Exercise prompt:
Lines after the one containing "Sc8Se3S4; C2/m, No." are to be omitted; print exactly each line from the start of the records up to and including it.

########################################

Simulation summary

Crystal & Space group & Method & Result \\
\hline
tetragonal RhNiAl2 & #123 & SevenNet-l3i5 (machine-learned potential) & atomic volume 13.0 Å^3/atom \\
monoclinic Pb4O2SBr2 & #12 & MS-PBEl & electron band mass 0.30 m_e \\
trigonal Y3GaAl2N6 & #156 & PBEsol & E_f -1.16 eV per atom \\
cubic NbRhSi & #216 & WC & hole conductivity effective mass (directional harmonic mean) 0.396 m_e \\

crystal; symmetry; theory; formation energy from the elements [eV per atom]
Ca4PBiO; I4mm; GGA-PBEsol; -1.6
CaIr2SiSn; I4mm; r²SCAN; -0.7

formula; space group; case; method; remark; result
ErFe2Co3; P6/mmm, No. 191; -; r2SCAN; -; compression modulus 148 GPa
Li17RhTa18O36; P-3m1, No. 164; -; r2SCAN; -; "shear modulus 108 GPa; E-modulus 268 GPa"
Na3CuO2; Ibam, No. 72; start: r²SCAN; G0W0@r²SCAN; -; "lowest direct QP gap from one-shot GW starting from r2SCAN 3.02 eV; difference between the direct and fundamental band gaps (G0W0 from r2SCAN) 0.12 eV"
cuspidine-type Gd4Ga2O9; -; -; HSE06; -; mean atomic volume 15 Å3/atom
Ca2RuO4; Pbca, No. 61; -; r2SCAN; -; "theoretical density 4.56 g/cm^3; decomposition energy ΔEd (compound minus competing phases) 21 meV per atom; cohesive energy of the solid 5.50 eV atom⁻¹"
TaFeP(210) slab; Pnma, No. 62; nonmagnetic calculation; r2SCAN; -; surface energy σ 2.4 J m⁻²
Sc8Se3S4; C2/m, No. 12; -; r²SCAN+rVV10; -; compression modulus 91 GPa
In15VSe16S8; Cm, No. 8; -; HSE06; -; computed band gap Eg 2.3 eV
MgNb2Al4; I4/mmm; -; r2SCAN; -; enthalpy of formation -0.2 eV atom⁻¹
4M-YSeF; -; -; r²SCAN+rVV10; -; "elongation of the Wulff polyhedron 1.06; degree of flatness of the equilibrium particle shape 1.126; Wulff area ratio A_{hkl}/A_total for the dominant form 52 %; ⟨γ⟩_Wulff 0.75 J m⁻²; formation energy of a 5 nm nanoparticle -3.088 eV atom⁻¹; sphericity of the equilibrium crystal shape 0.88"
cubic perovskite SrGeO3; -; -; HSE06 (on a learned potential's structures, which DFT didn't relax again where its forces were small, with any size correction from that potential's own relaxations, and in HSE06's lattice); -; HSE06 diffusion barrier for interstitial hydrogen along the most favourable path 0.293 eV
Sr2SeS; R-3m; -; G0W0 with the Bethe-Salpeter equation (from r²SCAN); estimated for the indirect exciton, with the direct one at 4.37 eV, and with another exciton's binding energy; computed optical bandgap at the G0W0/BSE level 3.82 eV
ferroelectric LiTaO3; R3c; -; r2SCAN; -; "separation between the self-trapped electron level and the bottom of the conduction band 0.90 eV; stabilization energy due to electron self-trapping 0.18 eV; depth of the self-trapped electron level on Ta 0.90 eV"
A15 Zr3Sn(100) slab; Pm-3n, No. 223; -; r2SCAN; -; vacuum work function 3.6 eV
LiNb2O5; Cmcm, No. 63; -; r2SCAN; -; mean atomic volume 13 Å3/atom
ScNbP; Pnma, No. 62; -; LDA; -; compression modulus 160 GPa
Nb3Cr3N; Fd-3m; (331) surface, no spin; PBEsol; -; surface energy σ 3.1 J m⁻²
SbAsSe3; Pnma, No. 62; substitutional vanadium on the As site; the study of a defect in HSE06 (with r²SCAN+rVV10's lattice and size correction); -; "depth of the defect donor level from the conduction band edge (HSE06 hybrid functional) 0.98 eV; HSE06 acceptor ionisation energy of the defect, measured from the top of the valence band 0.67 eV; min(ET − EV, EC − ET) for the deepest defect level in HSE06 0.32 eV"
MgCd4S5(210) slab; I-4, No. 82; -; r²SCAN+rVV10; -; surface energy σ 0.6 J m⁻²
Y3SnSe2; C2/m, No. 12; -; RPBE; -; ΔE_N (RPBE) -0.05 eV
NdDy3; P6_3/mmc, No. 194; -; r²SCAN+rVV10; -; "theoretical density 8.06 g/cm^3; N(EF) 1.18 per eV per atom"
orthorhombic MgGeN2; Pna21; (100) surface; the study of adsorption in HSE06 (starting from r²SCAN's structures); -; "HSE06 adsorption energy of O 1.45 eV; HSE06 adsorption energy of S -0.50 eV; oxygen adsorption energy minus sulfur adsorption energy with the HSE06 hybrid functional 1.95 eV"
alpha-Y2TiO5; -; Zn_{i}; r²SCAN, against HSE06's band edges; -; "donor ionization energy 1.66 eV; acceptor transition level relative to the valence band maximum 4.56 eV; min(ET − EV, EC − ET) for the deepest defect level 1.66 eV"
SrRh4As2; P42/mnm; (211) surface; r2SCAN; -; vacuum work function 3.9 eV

########################################

Answer:
Simulation summary

Crystal & Space group & Method & Result \\
\hline
tetragonal RhNiAl2 & #123 & SevenNet-l3i5 (machine-learned potential) & atomic volume 13.0 Å^3/atom \\
monoclinic Pb4O2SBr2 & #12 & MS-PBEl & electron band mass 0.30 m_e \\
trigonal Y3GaAl2N6 & #156 & PBEsol & E_f -1.16 eV per atom \\
cubic NbRhSi & #216 & WC & hole conductivity effective mass (directional harmonic mean) 0.396 m_e \\

crystal; symmetry; theory; formation energy from the elements [eV per atom]
Ca4PBiO; I4mm; GGA-PBEsol; -1.6
CaIr2SiSn; I4mm; r²SCAN; -0.7

formula; space group; case; method; remark; result
ErFe2Co3; P6/mmm, No. 191; -; r2SCAN; -; compression modulus 148 GPa
Li17RhTa18O36; P-3m1, No. 164; -; r2SCAN; -; "shear modulus 108 GPa; E-modulus 268 GPa"
Na3CuO2; Ibam, No. 72; start: r²SCAN; G0W0@r²SCAN; -; "lowest direct QP gap from one-shot GW starting from r2SCAN 3.02 eV; difference between the direct and fundamental band gaps (G0W0 from r2SCAN) 0.12 eV"
cuspidine-type Gd4Ga2O9; -; -; HSE06; -; mean atomic volume 15 Å3/atom
Ca2RuO4; Pbca, No. 61; -; r2SCAN; -; "theoretical density 4.56 g/cm^3; decomposition energy ΔEd (compound minus competing phases) 21 meV per atom; cohesive energy of the solid 5.50 eV atom⁻¹"
TaFeP(210) slab; Pnma, No. 62; nonmagnetic calculation; r2SCAN; -; surface energy σ 2.4 J m⁻²
Sc8Se3S4; C2/m, No. 12; -; r²SCAN+rVV10; -; compression modulus 91 GPa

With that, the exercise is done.